# What is being asked:
Transcribe the stretch of entries below from the line with "mean spacing of the layers: 5.845 Å" through the line with "mean distance from", exactly and with both ends included; leave out all other lines.

# Provided records:
Calculated properties

Q: What does r2SCAN give for CdBeSiSe4 (I-4)?
A: The formation energy is -0.68 eV/atom.

Q: What does r2SCAN give for tantalum platinum silicide (TaPt5Si) (P4/mmm)?
A: The formation energy is -0.76 eV/atom.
First-principles data

Task: estimate the DFT (PBEsol) result for B5AlN4As2 (space group P3m1, No. 156).
Answer: volume 9.1 Å³ per atom

Task: estimate the rVV10 result for SnZr2Se3Te3 (space group P3m1, No. 156).
Answer: shear modulus (Hill average) 13.39 GPa, Young's modulus (Hill average) 34.97 GPa, elastic constant C11 76.12 GPa, elastic constant C12 23.81 GPa, elastic constant C13 12.19 GPa and elastic constant C33 39.51 GPa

Computed values

When La2ZnSi (lanthanum zinc silicide) in #26 is calculated with MACE-MPA-0 (machine-learned potential), the shear modulus (Hill average) is 24.21 GPa, the Young's modulus (Hill average) is 61.77 GPa, the Poisson's ratio (Hill average) is 0.276, the longitudinal speed of sound in a polycrystal is 3.674 km/s, the transverse speed of sound in a polycrystal is 2.044 km/s and the elastic Debye temperature is 227.0 K.
When Mo2C in R-3m is calculated with r2SCAN, the lattice constant a is 2.978 Å, the lattice constant c is 14.49 Å, the density is 9.126 g/cm³ and the mean distance to the nearest neighbour is 2.115 Å. As measured, Mo2C (hexagonal close-packed L'3, P63/mmc) has a density of 9.18 g/cm³ (293 K, experimental).
We ran LC-ωPBE on B5P2AsBi2 in C2 (at 5 GPa) and found that its calculated band gap is 5.70 eV.
We ran r2SCAN on K2NaInF6 in I4/m and found that its formation energy is -3.00 eV/atom.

DFT results

Crystal & Theory & Remark & Result \\
\hline
chalcopyrite CuInTe$_2$ (103)/cubic CrN (100) interface & r2SCAN+rVV10 & - & work of separation 0.775 J/m²; shortest distance across 1.91 Å; interface dipole 0.922 eV \\
PbFCl-type BaHCl (101)/tetragonal BaCu$_2$O$_2$ (112) interface & r2SCAN+rVV10 & - & work of separation 0.896 J/m²; shortest distance across 1.77 Å; interface dipole -0.226 eV \\
fcc Pd (111)/TiSi$_2$ (001) [Fddd] interface & r2SCAN+rVV10 & - & work of separation 4.99 J/m²; shortest distance across 2.44 Å; contact potential 1.71 eV \\
Im-3m Na(110) on Pnma SrCaSi(100) & r2SCAN+rVV10 with HSE06 band edges & this method failed a lab check: a barrier's change between two metals on one substrate & electron barrier 0.0573 eV; hole barrier 0.784 eV \\
cubic SiGe (110)/cubic ScPtSb (110) interface & r2SCAN+rVV10 & - & work of separation 1.89 J/m²; shortest distance across 2.36 Å; interface dipole 0.821 eV \\
cubic GeTe (111) deposited on orthorhombic SrV$_2$O$_6$ (100) & r2SCAN+rVV10 with HSE06 band edges & - & valence offset (film less substrate) 4.02 eV; conduction offset (film less substrate) 0.0923 eV \\
tetragonal CrO$_2$ (100)/fcc Al (100) interface & r2SCAN+rVV10 & - & work of separation 3.94 J/m²; shortest distance across 1.72 Å; contact potential 2.07 eV \\
tetragonal AgAlS$_2$ (101) deposited on cubic CdSe (110) & r2SCAN+rVV10 with HSE06 band edges & - & valence offset (film less substrate) -0.511 eV; conduction offset (film less substrate) 1.29 eV \\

## nickel ditelluride, (10-10) thin film, with a thickness of about 10 Å
DFT (PBE) results
density of states within about 0.2 eV of the Fermi level: 0.544 states/eV per atom

## nickel (110), 7.3 Å thick film
EAM (force field) results
surface energy: 1.72 J/m²
experimental value: Ni (Fm-3m): mean surface energy = 2.28 J/m²

## MoIr (P-6m2), (11-20) surface, 5.5 Å film
MACE-MPA-0 (machine-learned potential) results
surface energy: 3.00 J/m²

## monoclinic Zn6SeSTe4 (C2, #5)
PET-MAD-S 1.6 (machine-learned potential) results
shear modulus (Hill average): 25.51 GPa
Young's modulus (Hill average): 65.81 GPa
highest zone-centre vibration of the computed cell: 271.8 cm⁻¹
energy of mixing from Zn3SeTe2 and Zn3STe2 in the C222 structure: 0.285 meV/atom

## BiSbSe2Te, freestanding sheet
PBE+D3 results
ionization potential: 5.64 eV

## theta-aluminium oxide (100), 5.8 Å thick film
PBE+D3(BJ) results
computed band gap: 4.22 eV
experimental value: bulk Al2O3 (θ, C2/m): band gap = 7.4 eV

## orthorhombic zinc metatitanate (Pna21, #33)
r2SCAN meta-GGA results
volume: 10.0 Å³ per atom

## trigonal Ge11AsSi4 (P3m1, #156), dopants far apart
DFT (PBEsol) results
computed gap between filled and empty levels: 0.000 eV

## Ti2TaW3 (P3m1)
DFT (PBEsol) results
formation energy: -0.06 eV per atom

## monoclinic ordered Sn0.25Ge0.75 (001) (C2/m, #12), d_slab = 14.3 Å, hydrogen termination
vdW-DF results
electron affinity: 4.31 eV

## 4H-stannic sulfide (P63mc, #186), freestanding sheet, 3-layer slab
PBE+D3(BJ) results
mean distance to the nearest neighbour: 2.583 Å
height between the outermost atoms: 14.66 Å
mean spacing of the layers: 5.845 Å

## hexagonal Rb3Cl2Br (P-6m2, #187), substitutional sulfur impurity at the bromine site, 1 out of 4
DFT (PBE) results
net spin moment of the cell: 1 μB
largest spin moment on one atom: 0.501 μB

## monoclinic Bi3SbSe2Te4 (Cm, #8), freestanding sheet, 1-layer slab
HSEsol results
remark: doubtful
electron affinity: 4.78 eV

## monoclinic Al2B4N3P3 (Cm, #8)
DFT (PBEsol) results
mean distance from Al to its nearest neighbour: 1.835 Å

## tetragonal Hf2CN (110) (P4/mmm, #123), 4.5 Å thick film
SevenNet-l3i5 (machine-learned potential) results
surface energy: 1.51 J/m²

## Pb2ZrTiO6 (Amm2)
DFT (PBE) results
remark: without LO-TO splitting
highest zone-center phonon frequency: 780 cm⁻¹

Calculated properties

When P-doped ZnTe (10^17.62 cm⁻³) grown at 1000 °C with an anion share of 0.31 is calculated with HSE (33% exact exchange) defect energies with mass action, the log10 of the free hole concentration p in cm⁻³ is 17.54, the log10 concentration at the solubility limit (at./cm³) is 19.54 and the supersaturation of the dopant is -0.975 eV.

We ran HSE on PtSeS (space group P3m1) and found that its theoretical band gap Eg is 0.68 eV.

We ran r²SCAN on hexagonal AlZrNi₂(0001) surface (space group P6₃/mmc) (no spin) and found that its surface formation energy is 1.91 J/m^2.

When alpha-GeSe is calculated with vdW-DF3-opt2, the net magnetization is 0.00 μB per atom.

We ran r²SCAN on rhombohedral Mg₃TeO₆ (space group R3̄) and found that its hydrogenic donor ionization energy ED is 111.64 meV, its orbit radius of a donor electron in the hydrogenic model is 7.5 Å and its effective static dielectric constant seen by a point charge is 8.7.

When orthorhombic HfTeO₄ (space group Pca2₁) is calculated with r2SCAN+rVV10, the V/N is 12.3 Å^3/atom.

We ran r²SCAN on BP (space group P3m1) and found that its crystal density is 2.97 g/cc, its formation energy with respect to competing phases is -290 meV per atom and its atomization energy per atom is 5.27 eV/atom. When BP (F-43m) is measured, the cohesive energy is 5.04 eV per atom (heats of formation). When BP (cubic, F-43m) is measured, the density is 2.97 g/cm³ (theoretical density).

When Rh3SbTe3 (space group Cm) is calculated with r²SCAN, the net magnetization is 0.00 μB per atom.

We ran the study of doping limits (r2SCAN, against HSE06's band edges) on Ba2OsH6 (space group Fm-3m) and found that its E_pin(p-type) − E_VBM is 0.50 eV and its n-type doping limit (E_CBM − EF) is -0.34 eV.

We ran r²SCAN on tetragonal Pd₂NpGe₂ (space group I4/mmm) and found that its net magnetization is 0.00 μB per atom.

When cubic ordered Ba₀.₅Ca₀.₅(100) surface (space group Pm3̄m) is calculated with r2SCAN+rVV10, the surface formation energy is 0.46 J/m^2.

We ran r²SCAN on tetragonal OsReSi₃(103) surface (space group P4̄c2) and found that its surface formation energy is 1.90 J/m^2.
Calculated properties

When CoH$_{6}$La (#166) (-1% biaxial strain in the (0001) plane) is calculated with PET-OMat-S (machine-learned potential), the E(ε) − E(0) is 0.873 meV atom⁻¹ and the mean in-plane stress (negative in compression) is -1.661 GPa.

# Reply to the exercise:
mean spacing of the layers: 5.845 Å

## hexagonal Rb3Cl2Br (P-6m2, #187), substitutional sulfur impurity at the bromine site, 1 out of 4
DFT (PBE) results
net spin moment of the cell: 1 μB
largest spin moment on one atom: 0.501 μB

## monoclinic Bi3SbSe2Te4 (Cm, #8), freestanding sheet, 1-layer slab
HSEsol results
remark: doubtful
electron affinity: 4.78 eV

## monoclinic Al2B4N3P3 (Cm, #8)
DFT (PBEsol) results
mean distance from Al to its nearest neighbour: 1.835 Å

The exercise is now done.